• TASK BRIEF:
Please state how many lines of the records hold the string "trigonal", giving nothing but the number.
== == ==
First-principles data

Ca2InTaO6 [I4/m] by r²SCAN -> total magnetic moment per atom 0.00 μB/atom
Lu2YPt2 intermetallic [P4/mbm, tetragonal] by r²SCAN -> total magnetic moment per atom 0.00 μB/atom
Pb2CdTeO6 [P21/c] by PBE -> density ρ 8.46 g/cm³, energy above the lowest-energy combination of other phases 15 meV atom⁻¹, energy of cohesion 3.86 eV atom⁻¹; vs measured: Pb2CdTeO6 (monoclinic): density 8.932 g/cm³ (calculated from X-ray cell)
potassium hexafluorotantalate (KTaF6) [R-3, rhombohedral] by r²SCAN -> total magnetic moment per atom 0.00 μB/atom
DFT results

With HSE06, we obtain for diffusion of interstitial H in α-alumina (No. 167) (path: the lowest for long-range travel, charge +1) (remark: not checked against measurements) a diffusion energy barrier of 0.87 eV, a migration volume (positive if pressure raises the barrier) of 0.5 Å^3, a rate of change of the diffusion barrier with equibiaxial tensile strain in the (001) plane of 9 meV/%, a (∂Em/∂ε)_min over orientations, uniaxial stress along [100], tension positive of -18 meV/% and an upper limit over orientations of the slope of hopping barrier versus tensile strain, uniaxial loading along [100] of 46 meV/%.
Calculations on the Si adatom on the terminating Si layer of C49-structured TiSi2(110) (surface atoms repositioned to the most stable arrangement identified in the cell of the ideal termination) with RPBE (remark: the same calculation in r2SCAN missed its lab check on pure metals' adatoms; its lowest form is 2 × Si vacancy plus 3 × Si adatom; a lower path may exist; a lower form of the defect may exist; may not be converged with the cell's size; uses lower magnetic states in which it wasn't relaxed; another, rearranged cut of this plane is lower; this form of the face wouldn't be stable in equilibrium) yield a migration energy barrier transverse to [001] of 1.82 eV, a migration energy barrier Em across [001] with respect to the path's lowest metastable configuration of 1.65 eV and a relative saddle energy (path ⊥ [001], unreconstructed defect taken as zero) of 1.54 eV.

{"formula": "TlSr2Al2F11", "sg": "I4/mmm, tetragonal", "xc": "DFT-r2SCAN", "shortest Al–F bond length [Å]": 1.79, "shortest Sr–F bond length [Å]": 2.62, "shortest Tl–F bond length [Å]": 2.92}
{"formula": "BaPtSn", "sg": "P213, cubic", "xc": "DFT-r2SCAN", "shortest Pt–Sn bond length [Å]": 2.59, "shortest Ba–Pt bond length [Å]": 3.28}
{"formula": "Cs3In2Br9", "sg": "P63/mmc", "xc": "r²SCAN+rVV10", "shortest In–Br bond length [Å]": 2.59, "shortest Cs–Br bond length [Å]": 3.83}
{"formula": "Au3As", "sg": "Pmmn, orthorhombic", "xc": "DFT-r2SCAN", "shortest Au–As bond length [Å]": 2.52}
{"formula": "MgIr2Sn", "sg": "P4/mmm, tetragonal", "xc": "DFT-r2SCAN", "shortest Ir–Sn bond length [Å]": 2.75, "shortest Mg–Ir bond length [Å]": 2.75}
{"formula": "MgTaCo2", "sg": "P4/mmm, tetragonal", "xc": "DFT-r2SCAN", "shortest Ta–Co bond length [Å]": 2.56, "shortest Mg–Co bond length [Å]": 2.78}
{"formula": "Zr2TiNi4As4", "sg": "Pm", "xc": "DFT-r2SCAN", "shortest Ni–As bond length [Å]": 2.36, "shortest Ti–As bond length [Å]": 2.50, "shortest Zr–Ni bond length [Å]": 2.72}
{"formula": "Ni4PtCu4", "sg": "I4/mmm", "xc": "DFT-r2SCAN", "nearest-neighbour Ni–Ni distance [Å]": 2.47, "nearest-neighbour Cu–Cu distance [Å]": 2.50, "shortest Pt–Cu bond length [Å]": 2.56}
{"formula": "CaScS2F", "sg": "P4/nmm, tetragonal", "xc": "DFT-r2SCAN", "shortest Ca–F bond length [Å]": 2.31, "shortest Sc–S bond length [Å]": 2.33}
{"formula": "KNd(SO4)2·H2O", "sg": "P21/c, monoclinic", "xc": "DFT-r2SCAN", "shortest H–O bond length [Å]": 0.97, "shortest S–O bond length [Å]": 1.47, "shortest Nd–O bond length [Å]": 2.41, "shortest K–O bond length [Å]": 2.78}
{"formula": "KLu(CO3)2", "sg": "C2/c, monoclinic", "xc": "DFT-r2SCAN", "shortest C–O bond length [Å]": 1.26, "shortest Lu–O bond length [Å]": 2.23, "shortest K–O bond length [Å]": 2.76}
{"formula": "Ho5Si3B", "sg": "P63/mcm", "xc": "DFT-r2SCAN", "shortest Ho–B bond length [Å]": 2.57, "shortest Ho–Si bond length [Å]": 2.95}
{"formula": "CrTiMoO6", "sg": "P42nm", "xc": "r²SCAN+U", "shortest Ti–O bond length [Å]": 1.91, "shortest Mo–O bond length [Å]": 1.93, "shortest Cr–O bond length [Å]": 1.96}
{"formula": "Ba6RhPdIn", "sg": "P312, trigonal", "xc": "DFT-r2SCAN", "shortest Ba–Rh bond length [Å]": 3.07, "shortest Ba–Pd bond length [Å]": 3.18, "shortest Ba–In bond length [Å]": 3.59}
{"formula": "AgPd3Se6", "sg": "P21/m, monoclinic", "xc": "DFT-r2SCAN", "nearest-neighbour Se–Se distance [Å]": 2.40, "shortest Pd–Se bond length [Å]": 2.44, "shortest Ag–Se bond length [Å]": 2.63}
{"formula": "Ti3V2Ge3", "sg": "P63/mcm, hexagonal", "xc": "DFT-r2SCAN", "nearest-neighbour V–V distance [Å]": 2.53, "shortest Ti–Ge bond length [Å]": 2.56}
{"formula": "Rb2Ce3S6", "sg": "C2/m, monoclinic", "xc": "r²SCAN+rVV10", "shortest Ce–S bond length [Å]": 2.80, "shortest Rb–S bond length [Å]": 3.37}
{"formula": "Ca2EuP2", "sg": "P-3m1, trigonal", "xc": "r²SCAN+rVV10", "shortest Ca–P bond length [Å]": 2.81, "shortest Eu–P bond length [Å]": 3.18}
{"formula": "BaSn2Bi2", "sg": "R-3m, rhombohedral", "xc": "r²SCAN+rVV10", "shortest Sn–Bi bond length [Å]": 3.05, "shortest Ba–Bi bond length [Å]": 3.52}
{"formula": "La3Sc2S7", "sg": "Cm, monoclinic", "xc": "DFT-r2SCAN", "shortest Sc–S bond length [Å]": 2.53, "shortest La–S bond length [Å]": 2.82}
{"formula": "Sc3Ni2Ga7", "sg": "Cmmm, orthorhombic", "xc": "DFT-r2SCAN", "shortest Ni–Ga bond length [Å]": 2.28, "shortest Sc–Ga bond length [Å]": 2.82}
{"formula": "LiPuSbS4", "sg": "Imma, orthorhombic", "xc": "r²SCAN+rVV10", "shortest Li–S bond length [Å]": 2.51, "shortest Pu–S bond length [Å]": 2.67, "shortest Sb–S bond length [Å]": 2.73}
{"formula": "RbPuTe2", "sg": "R-3m, rhombohedral", "xc": "r²SCAN+rVV10", "shortest Pu–Te bond length [Å]": 3.16, "shortest Rb–Te bond length [Å]": 3.64}
{"formula": "FrAlCl4", "sg": "Pnma, orthorhombic", "xc": "r²SCAN+rVV10", "shortest Al–Cl bond length [Å]": 2.14, "shortest Fr–Cl bond length [Å]": 3.58}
== == ==
• YOUR RESPONSE:
2